The problem →
Look through the entries that follow and return each line that has the string "energy".

Collected data:
-------------------------
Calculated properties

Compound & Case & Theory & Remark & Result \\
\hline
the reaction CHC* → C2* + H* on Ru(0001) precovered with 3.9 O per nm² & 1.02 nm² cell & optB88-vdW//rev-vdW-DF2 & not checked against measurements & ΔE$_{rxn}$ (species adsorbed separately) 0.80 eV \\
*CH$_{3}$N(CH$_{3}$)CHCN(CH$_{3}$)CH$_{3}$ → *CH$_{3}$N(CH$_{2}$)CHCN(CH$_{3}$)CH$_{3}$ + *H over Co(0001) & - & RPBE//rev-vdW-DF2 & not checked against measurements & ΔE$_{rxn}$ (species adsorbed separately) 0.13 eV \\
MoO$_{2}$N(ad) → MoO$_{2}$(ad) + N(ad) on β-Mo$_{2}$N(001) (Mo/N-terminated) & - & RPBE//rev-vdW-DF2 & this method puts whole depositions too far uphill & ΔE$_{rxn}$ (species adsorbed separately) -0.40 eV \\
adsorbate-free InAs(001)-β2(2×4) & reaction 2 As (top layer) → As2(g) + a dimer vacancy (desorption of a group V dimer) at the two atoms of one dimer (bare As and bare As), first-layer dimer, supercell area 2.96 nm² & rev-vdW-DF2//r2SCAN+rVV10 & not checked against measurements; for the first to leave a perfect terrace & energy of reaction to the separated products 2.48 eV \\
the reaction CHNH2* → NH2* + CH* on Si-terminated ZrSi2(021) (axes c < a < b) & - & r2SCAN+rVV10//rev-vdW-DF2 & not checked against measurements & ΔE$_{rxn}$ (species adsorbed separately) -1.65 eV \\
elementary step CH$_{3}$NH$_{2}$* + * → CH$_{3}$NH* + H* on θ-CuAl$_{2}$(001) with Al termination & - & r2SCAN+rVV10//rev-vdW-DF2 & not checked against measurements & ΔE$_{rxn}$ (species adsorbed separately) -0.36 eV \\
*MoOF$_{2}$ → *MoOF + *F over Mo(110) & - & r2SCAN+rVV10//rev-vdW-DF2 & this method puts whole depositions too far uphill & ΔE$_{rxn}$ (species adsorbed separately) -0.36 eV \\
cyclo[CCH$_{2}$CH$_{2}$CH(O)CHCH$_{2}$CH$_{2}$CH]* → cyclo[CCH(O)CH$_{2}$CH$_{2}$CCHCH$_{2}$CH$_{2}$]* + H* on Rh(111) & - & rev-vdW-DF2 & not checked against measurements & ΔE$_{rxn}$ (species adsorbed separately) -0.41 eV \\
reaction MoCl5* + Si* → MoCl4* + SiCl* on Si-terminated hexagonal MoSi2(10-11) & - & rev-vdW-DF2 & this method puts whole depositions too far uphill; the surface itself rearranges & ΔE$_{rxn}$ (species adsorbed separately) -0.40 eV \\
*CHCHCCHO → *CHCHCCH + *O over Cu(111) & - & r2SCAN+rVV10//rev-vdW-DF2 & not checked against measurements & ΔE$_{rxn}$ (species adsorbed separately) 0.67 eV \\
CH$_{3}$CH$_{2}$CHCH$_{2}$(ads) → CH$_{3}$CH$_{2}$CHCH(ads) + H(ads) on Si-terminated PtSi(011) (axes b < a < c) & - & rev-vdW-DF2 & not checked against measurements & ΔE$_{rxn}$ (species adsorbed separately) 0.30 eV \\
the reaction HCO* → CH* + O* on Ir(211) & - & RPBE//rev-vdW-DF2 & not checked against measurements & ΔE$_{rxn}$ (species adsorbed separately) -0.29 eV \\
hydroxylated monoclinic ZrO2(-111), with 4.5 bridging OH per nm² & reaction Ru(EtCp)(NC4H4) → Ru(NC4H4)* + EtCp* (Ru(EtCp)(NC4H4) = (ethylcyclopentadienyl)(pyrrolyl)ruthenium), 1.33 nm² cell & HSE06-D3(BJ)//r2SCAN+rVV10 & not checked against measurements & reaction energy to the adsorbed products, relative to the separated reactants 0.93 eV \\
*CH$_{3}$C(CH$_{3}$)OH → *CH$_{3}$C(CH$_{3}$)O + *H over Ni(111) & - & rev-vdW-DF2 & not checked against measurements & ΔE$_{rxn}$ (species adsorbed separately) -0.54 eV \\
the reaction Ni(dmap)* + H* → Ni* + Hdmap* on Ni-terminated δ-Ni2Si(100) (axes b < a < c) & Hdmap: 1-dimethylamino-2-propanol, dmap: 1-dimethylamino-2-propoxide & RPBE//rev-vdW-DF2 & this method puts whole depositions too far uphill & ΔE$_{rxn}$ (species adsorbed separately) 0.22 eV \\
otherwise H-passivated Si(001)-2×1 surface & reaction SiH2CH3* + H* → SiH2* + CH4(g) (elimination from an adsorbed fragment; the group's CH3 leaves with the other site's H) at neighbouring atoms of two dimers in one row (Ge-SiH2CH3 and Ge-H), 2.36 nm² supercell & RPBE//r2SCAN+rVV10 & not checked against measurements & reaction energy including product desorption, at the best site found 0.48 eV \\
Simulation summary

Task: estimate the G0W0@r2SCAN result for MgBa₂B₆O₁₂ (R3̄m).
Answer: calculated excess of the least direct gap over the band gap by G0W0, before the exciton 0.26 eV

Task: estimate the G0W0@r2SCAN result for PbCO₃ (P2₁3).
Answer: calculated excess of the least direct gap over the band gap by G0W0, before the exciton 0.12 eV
-------------------------
Exercise solution →
adsorbate-free InAs(001)-β2(2×4) & reaction 2 As (top layer) → As2(g) + a dimer vacancy (desorption of a group V dimer) at the two atoms of one dimer (bare As and bare As), first-layer dimer, supercell area 2.96 nm² & rev-vdW-DF2//r2SCAN+rVV10 & not checked against measurements; for the first to leave a perfect terrace & energy of reaction to the separated products 2.48 eV \\
hydroxylated monoclinic ZrO2(-111), with 4.5 bridging OH per nm² & reaction Ru(EtCp)(NC4H4) → Ru(NC4H4)* + EtCp* (Ru(EtCp)(NC4H4) = (ethylcyclopentadienyl)(pyrrolyl)ruthenium), 1.33 nm² cell & HSE06-D3(BJ)//r2SCAN+rVV10 & not checked against measurements & reaction energy to the adsorbed products, relative to the separated reactants 0.93 eV \\
otherwise H-passivated Si(001)-2×1 surface & reaction SiH2CH3* + H* → SiH2* + CH4(g) (elimination from an adsorbed fragment; the group's CH3 leaves with the other site's H) at neighbouring atoms of two dimers in one row (Ge-SiH2CH3 and Ge-H), 2.36 nm² supercell & RPBE//r2SCAN+rVV10 & not checked against measurements & reaction energy including product desorption, at the best site found 0.48 eV \\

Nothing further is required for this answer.